**Exercise description**
Please report every line of the listing below that has the word "type" in it.

**Data provided**
★ ★ ★ ★
* TmAcW2N6 [C2/c]: r2SCAN Frohlich coupling (hole) 1.7, Frohlich coupling (electron) 2.0
* thortveitite-type Zn2V2O7, conduction-band electrons: r2SCAN + spin-orbit coupling highest power factor over relaxation time (300 K) 21 ×10¹⁰ W/(m K² s), highest power factor over relaxation time (600 K) 35 ×10¹⁰ W/(m K² s), highest power factor over relaxation time (900 K) 39 ×10¹⁰ W/(m K² s)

Calculated properties

AlB2-type MgB2 in P6/mmm, Cr(Mg), substitution level 1/8 by SCAN (remark: doubtful: it includes the strain energy of another functional's geometry) -> substitution energy 0.20 eV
★ ★ ★ ★
**Solved exercise**
* thortveitite-type Zn2V2O7, conduction-band electrons: r2SCAN + spin-orbit coupling highest power factor over relaxation time (300 K) 21 ×10¹⁰ W/(m K² s), highest power factor over relaxation time (600 K) 35 ×10¹⁰ W/(m K² s), highest power factor over relaxation time (900 K) 39 ×10¹⁰ W/(m K² s)
AlB2-type MgB2 in P6/mmm, Cr(Mg), substitution level 1/8 by SCAN (remark: doubtful: it includes the strain energy of another functional's geometry) -> substitution energy 0.20 eV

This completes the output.